For the entries below, the expected answer is the line with "As(01-12)/1L PtS2 |", the line with "hexagonal K1 Li1", and every line between them, exactly as written, and nothing more.

(Beginning of TASK MATERIAL)

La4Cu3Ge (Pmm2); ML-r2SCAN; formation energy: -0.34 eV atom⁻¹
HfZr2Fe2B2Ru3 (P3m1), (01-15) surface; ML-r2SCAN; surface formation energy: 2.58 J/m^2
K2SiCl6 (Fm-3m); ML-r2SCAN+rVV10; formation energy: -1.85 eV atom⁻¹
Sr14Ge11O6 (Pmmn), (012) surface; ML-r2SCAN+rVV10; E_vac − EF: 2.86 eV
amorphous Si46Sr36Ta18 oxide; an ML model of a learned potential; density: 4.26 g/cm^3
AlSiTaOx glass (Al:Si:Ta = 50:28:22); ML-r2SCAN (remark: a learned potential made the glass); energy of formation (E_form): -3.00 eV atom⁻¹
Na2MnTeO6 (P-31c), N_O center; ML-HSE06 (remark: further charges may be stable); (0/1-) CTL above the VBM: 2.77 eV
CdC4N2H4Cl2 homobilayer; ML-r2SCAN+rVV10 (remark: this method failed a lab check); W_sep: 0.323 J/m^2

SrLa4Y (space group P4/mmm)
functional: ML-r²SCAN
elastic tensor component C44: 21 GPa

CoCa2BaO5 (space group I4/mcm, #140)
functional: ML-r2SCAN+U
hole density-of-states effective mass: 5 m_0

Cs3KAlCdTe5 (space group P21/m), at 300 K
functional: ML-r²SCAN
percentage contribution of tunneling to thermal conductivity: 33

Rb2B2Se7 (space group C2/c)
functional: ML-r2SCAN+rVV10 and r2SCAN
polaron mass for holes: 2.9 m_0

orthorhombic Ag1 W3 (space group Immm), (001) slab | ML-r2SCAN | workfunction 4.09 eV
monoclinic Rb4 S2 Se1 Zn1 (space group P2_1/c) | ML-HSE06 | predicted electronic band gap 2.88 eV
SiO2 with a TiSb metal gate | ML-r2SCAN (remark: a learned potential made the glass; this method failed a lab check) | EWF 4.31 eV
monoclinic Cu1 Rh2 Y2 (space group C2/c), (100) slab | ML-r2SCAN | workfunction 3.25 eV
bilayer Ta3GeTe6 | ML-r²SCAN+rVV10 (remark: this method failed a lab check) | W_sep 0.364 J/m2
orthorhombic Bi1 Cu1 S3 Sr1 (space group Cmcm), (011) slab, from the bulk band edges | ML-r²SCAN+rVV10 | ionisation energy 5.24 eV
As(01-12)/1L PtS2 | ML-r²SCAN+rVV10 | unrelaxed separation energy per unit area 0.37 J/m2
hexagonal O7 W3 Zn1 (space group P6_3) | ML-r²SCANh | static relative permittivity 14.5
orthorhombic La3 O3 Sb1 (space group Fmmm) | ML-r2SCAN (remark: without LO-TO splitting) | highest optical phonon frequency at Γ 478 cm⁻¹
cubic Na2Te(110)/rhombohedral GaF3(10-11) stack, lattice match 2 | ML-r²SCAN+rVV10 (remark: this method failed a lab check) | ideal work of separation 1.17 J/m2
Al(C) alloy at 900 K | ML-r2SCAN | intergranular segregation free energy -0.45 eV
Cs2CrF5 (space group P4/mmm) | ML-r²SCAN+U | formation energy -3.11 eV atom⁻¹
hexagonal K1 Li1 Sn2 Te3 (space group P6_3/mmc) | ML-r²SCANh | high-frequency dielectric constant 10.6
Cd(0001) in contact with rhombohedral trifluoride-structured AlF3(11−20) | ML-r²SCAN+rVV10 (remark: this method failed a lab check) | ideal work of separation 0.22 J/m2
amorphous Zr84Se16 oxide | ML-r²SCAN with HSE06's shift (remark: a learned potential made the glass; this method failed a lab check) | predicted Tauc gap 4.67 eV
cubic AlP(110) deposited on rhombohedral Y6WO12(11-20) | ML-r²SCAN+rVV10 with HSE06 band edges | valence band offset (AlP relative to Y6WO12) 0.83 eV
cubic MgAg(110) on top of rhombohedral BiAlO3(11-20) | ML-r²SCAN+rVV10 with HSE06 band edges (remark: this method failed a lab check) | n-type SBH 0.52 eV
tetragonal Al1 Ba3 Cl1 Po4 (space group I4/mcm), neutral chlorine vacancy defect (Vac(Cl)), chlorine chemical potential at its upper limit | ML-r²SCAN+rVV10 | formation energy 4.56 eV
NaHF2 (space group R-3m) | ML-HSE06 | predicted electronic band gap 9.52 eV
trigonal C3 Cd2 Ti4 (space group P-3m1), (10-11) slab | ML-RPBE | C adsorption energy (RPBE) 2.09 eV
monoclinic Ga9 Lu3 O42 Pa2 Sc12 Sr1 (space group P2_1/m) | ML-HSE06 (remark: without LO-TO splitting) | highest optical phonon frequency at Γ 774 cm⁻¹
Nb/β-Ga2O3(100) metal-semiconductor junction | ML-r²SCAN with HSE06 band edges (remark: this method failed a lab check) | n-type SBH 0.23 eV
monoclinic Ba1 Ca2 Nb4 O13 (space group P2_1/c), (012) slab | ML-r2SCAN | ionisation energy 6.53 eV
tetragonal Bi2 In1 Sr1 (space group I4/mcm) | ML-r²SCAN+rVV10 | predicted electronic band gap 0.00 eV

(End of TASK MATERIAL)
(Beginning of TASK MATERIAL)

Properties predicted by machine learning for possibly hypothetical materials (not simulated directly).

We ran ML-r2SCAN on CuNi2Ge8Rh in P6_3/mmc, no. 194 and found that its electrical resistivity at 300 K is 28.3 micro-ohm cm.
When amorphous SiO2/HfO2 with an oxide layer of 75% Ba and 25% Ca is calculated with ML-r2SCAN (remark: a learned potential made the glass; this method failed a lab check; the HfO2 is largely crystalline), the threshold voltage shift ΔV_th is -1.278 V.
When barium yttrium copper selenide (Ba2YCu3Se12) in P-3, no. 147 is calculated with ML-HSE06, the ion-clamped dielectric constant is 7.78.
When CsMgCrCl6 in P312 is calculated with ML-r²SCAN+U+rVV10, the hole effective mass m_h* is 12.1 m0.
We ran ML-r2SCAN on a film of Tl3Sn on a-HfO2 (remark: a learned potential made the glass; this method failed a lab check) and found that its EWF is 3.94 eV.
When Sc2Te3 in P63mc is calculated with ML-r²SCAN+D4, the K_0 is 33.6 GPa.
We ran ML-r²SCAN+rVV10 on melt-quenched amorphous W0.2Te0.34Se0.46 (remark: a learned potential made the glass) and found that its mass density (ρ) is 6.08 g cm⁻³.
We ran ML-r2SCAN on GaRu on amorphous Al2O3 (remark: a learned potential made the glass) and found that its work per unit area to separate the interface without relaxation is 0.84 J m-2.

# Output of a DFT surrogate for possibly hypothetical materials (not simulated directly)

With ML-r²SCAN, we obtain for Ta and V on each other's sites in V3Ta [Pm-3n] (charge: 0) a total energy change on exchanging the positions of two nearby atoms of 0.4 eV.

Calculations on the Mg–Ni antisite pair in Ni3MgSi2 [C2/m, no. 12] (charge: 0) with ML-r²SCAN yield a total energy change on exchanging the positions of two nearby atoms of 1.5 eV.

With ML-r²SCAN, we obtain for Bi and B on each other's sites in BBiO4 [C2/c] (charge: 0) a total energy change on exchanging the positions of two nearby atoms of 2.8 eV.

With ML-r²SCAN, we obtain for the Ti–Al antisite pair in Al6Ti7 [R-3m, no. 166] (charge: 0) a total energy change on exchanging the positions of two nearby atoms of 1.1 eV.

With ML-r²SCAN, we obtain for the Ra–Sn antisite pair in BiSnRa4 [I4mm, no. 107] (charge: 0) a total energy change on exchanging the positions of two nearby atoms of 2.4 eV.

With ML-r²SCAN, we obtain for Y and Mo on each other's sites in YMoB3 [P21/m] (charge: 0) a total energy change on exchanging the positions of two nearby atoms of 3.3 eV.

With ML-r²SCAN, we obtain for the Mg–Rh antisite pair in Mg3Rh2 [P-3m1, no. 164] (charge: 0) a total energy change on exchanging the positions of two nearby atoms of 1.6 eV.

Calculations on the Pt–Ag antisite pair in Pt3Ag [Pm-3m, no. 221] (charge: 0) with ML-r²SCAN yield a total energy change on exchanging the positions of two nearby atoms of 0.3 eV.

(End of TASK MATERIAL)
(Beginning of TASK MATERIAL)

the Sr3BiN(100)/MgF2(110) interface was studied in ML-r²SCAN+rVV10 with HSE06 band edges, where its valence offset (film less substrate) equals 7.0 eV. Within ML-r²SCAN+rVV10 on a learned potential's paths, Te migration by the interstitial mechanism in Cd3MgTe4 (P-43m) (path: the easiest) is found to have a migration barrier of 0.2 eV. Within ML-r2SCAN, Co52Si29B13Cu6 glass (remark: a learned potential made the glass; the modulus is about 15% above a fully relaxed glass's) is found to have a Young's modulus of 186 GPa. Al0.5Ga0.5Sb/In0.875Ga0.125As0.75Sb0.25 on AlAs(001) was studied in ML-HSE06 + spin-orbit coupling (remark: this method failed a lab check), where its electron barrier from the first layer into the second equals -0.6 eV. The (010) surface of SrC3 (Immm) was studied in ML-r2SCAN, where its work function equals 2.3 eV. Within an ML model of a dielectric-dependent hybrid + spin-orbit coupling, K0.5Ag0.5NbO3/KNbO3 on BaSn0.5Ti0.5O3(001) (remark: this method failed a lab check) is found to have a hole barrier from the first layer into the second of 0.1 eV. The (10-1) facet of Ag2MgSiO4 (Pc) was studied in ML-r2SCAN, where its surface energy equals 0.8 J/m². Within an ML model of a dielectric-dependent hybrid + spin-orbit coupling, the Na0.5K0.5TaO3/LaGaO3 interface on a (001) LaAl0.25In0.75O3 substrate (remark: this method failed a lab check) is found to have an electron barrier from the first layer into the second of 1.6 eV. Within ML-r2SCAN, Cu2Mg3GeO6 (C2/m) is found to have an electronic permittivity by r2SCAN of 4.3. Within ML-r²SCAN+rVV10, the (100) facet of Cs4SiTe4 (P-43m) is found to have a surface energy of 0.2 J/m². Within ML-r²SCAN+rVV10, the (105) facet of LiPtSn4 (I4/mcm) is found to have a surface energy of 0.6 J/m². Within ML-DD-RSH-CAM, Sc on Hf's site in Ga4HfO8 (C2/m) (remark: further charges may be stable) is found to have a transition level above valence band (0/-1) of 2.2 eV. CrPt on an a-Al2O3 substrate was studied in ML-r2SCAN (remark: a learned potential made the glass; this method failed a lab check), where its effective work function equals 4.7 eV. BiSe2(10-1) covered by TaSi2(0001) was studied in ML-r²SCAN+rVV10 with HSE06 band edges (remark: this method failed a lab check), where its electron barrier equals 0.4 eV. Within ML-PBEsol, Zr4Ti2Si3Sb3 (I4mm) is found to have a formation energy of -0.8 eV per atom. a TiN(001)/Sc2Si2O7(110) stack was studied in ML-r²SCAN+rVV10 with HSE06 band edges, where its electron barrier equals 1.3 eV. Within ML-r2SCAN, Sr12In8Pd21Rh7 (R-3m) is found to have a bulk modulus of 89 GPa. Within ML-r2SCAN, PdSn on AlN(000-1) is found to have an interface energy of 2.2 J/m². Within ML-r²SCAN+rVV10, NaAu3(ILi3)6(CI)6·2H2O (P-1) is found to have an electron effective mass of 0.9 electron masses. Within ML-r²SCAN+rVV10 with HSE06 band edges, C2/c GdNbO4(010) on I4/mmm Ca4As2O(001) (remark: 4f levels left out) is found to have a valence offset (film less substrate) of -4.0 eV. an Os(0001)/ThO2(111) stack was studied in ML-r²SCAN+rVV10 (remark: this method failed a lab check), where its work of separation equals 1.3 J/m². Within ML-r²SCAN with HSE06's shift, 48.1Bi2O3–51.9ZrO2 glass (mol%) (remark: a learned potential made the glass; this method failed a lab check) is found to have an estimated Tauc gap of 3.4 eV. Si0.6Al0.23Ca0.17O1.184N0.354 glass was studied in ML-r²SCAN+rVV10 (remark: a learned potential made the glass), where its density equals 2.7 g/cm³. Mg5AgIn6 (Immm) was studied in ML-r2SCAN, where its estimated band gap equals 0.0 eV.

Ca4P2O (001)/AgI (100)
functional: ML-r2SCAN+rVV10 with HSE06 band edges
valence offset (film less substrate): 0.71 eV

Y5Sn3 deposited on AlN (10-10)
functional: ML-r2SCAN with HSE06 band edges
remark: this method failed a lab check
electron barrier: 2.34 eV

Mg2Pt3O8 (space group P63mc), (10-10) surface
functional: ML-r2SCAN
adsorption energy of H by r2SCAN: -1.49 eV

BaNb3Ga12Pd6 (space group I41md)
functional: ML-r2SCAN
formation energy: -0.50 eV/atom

(End of TASK MATERIAL)

OUTPUT FOR THIS TASK >>
As(01-12)/1L PtS2 | ML-r²SCAN+rVV10 | unrelaxed separation energy per unit area 0.37 J/m2
hexagonal O7 W3 Zn1 (space group P6_3) | ML-r²SCANh | static relative permittivity 14.5
orthorhombic La3 O3 Sb1 (space group Fmmm) | ML-r2SCAN (remark: without LO-TO splitting) | highest optical phonon frequency at Γ 478 cm⁻¹
cubic Na2Te(110)/rhombohedral GaF3(10-11) stack, lattice match 2 | ML-r²SCAN+rVV10 (remark: this method failed a lab check) | ideal work of separation 1.17 J/m2
Al(C) alloy at 900 K | ML-r2SCAN | intergranular segregation free energy -0.45 eV
Cs2CrF5 (space group P4/mmm) | ML-r²SCAN+U | formation energy -3.11 eV atom⁻¹
hexagonal K1 Li1 Sn2 Te3 (space group P6_3/mmc) | ML-r²SCANh | high-frequency dielectric constant 10.6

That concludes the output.